TASK INSTRUCTIONS:
What the task needs is the data below, written out verbatim.

DATA:
<<<<

Output of a DFT surrogate (not calculations).

orthorhombic perovskite-type sodium tantalate (120)/CuAu(101) interface by ML-r2SCAN+rVV10 (remark: this method failed a lab check) -> W_sep 0.6 J/m²
tantalum nitride (110) (rock salt type)/barium(110) interface by ML-r2SCAN+rVV10 (remark: this method failed a lab check) -> W_sep 2.2 J/m²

>>>>

YOUR RESPONSE:
Output of a DFT surrogate (not calculations).

orthorhombic perovskite-type sodium tantalate (120)/CuAu(101) interface by ML-r2SCAN+rVV10 (remark: this method failed a lab check) -> W_sep 0.6 J/m²
tantalum nitride (110) (rock salt type)/barium(110) interface by ML-r2SCAN+rVV10 (remark: this method failed a lab check) -> W_sep 2.2 J/m²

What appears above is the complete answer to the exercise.